* TASK GOAL *
Examine the material below. Gather every line in which the string "network" appears.

·····

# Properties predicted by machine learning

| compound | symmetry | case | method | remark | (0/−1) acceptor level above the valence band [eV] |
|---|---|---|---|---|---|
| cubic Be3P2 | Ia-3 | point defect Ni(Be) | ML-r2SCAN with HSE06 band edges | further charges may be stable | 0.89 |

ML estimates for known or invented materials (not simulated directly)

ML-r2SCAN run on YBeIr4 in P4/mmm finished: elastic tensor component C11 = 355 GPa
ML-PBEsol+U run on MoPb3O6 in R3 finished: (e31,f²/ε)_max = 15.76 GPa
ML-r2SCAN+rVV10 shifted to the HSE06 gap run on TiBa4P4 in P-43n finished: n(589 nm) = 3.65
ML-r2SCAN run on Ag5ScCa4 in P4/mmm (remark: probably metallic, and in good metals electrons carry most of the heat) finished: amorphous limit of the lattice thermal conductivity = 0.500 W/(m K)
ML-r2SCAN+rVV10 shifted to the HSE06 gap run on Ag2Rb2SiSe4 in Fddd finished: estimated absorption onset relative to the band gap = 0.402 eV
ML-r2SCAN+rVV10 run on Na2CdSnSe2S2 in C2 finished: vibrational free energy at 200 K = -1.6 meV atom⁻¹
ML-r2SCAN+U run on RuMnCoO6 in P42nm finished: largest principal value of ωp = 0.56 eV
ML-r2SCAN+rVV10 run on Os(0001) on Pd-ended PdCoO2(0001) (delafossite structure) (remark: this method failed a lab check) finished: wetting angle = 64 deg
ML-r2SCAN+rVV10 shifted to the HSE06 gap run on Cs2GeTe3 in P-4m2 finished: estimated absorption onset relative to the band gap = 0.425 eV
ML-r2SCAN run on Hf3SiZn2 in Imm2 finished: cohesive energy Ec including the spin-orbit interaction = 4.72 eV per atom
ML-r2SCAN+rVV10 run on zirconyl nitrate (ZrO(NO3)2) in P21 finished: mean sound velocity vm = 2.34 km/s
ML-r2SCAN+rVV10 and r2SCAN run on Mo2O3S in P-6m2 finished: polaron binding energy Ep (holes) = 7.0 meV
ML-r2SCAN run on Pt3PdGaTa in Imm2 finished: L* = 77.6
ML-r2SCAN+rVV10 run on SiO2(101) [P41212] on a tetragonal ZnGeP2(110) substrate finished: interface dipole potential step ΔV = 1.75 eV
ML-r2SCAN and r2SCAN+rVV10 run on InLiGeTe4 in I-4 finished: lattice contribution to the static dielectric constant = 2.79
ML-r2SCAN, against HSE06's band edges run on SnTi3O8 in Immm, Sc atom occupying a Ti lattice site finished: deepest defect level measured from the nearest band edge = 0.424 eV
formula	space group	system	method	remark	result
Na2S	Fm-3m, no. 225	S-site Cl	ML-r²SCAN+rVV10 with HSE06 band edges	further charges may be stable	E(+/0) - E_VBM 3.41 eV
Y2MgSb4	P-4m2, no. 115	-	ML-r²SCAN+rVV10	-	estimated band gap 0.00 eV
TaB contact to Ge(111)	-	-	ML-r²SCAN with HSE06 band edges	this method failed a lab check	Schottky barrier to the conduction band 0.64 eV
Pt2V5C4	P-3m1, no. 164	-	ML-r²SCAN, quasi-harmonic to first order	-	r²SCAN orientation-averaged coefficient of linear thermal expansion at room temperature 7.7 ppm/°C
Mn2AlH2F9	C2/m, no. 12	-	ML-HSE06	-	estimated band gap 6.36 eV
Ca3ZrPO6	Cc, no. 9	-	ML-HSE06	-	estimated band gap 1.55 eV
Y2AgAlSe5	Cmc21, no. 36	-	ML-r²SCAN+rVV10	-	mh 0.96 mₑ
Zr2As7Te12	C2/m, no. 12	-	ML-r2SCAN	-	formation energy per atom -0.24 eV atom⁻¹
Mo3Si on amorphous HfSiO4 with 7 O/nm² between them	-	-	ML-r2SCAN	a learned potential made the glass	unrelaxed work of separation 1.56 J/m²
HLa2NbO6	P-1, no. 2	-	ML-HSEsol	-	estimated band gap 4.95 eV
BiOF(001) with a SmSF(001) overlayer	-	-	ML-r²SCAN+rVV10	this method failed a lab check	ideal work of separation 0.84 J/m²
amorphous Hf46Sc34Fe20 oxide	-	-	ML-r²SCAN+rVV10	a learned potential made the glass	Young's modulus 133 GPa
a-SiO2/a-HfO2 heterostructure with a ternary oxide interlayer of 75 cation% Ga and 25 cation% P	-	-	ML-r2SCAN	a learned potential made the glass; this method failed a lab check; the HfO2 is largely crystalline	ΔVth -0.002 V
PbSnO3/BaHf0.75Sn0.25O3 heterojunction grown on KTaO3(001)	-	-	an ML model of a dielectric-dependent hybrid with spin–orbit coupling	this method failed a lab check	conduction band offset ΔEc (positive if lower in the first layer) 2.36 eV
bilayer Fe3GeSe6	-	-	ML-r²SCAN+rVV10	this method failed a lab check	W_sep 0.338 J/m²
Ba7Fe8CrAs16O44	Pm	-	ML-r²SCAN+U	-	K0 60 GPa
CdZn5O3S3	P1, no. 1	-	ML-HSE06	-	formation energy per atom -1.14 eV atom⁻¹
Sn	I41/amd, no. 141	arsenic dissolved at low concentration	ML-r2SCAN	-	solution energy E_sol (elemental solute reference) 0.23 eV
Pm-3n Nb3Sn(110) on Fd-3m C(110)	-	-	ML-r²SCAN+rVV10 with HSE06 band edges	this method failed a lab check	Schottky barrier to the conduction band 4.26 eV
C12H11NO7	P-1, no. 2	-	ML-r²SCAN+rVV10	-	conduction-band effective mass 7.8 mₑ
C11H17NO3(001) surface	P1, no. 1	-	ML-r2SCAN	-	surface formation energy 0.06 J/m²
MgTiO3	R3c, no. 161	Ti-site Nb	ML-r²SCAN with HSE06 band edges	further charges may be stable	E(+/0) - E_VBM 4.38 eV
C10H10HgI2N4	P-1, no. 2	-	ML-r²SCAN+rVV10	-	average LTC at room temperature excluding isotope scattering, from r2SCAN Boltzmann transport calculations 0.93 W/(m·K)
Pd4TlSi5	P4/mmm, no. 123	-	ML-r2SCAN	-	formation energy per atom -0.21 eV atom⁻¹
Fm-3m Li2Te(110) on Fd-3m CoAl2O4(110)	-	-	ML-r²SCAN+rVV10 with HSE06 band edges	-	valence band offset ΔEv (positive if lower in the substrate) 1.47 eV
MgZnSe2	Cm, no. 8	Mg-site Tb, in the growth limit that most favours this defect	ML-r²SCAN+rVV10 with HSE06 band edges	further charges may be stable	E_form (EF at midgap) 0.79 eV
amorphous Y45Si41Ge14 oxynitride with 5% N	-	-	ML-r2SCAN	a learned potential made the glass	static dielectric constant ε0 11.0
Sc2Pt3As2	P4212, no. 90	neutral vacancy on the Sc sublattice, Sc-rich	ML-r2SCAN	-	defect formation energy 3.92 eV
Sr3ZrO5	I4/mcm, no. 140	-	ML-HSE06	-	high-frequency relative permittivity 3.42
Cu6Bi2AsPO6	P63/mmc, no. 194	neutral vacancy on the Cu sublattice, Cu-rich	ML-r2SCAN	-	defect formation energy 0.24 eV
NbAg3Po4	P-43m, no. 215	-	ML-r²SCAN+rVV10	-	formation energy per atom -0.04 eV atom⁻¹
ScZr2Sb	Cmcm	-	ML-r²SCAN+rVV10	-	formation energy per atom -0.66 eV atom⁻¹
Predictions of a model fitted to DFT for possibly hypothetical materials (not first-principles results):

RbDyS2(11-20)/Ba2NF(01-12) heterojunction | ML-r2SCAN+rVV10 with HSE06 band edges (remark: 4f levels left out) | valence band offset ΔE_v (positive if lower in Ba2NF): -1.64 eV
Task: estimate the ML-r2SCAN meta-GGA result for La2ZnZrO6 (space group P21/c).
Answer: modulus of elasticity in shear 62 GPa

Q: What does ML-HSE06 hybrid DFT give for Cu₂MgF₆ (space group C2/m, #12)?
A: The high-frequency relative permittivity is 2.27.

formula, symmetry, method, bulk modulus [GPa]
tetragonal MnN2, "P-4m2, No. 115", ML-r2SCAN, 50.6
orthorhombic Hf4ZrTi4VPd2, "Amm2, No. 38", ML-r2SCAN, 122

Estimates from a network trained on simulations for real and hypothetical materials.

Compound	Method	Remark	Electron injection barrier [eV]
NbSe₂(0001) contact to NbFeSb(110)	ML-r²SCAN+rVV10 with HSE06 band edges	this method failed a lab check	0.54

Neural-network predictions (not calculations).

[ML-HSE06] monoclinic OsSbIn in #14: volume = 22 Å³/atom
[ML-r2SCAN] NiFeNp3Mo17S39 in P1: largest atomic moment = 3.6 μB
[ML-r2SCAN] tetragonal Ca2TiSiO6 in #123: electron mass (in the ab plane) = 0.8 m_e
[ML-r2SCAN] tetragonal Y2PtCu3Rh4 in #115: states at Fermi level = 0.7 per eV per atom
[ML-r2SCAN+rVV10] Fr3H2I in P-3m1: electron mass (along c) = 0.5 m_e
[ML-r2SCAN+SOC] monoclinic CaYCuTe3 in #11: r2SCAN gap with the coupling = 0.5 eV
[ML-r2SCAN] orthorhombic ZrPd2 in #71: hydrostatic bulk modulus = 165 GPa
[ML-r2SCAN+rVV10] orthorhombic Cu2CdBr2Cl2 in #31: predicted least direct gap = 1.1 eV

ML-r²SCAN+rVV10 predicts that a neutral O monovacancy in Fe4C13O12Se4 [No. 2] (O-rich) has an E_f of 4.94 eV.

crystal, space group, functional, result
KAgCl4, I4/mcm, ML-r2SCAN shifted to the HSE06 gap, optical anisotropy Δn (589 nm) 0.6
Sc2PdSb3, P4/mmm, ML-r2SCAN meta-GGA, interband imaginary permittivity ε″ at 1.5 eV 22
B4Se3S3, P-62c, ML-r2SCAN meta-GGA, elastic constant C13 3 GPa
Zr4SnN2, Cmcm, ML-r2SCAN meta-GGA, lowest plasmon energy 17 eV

·····

* TASK RESPONSE *
Estimates from a network trained on simulations for real and hypothetical materials.
Neural-network predictions (not calculations).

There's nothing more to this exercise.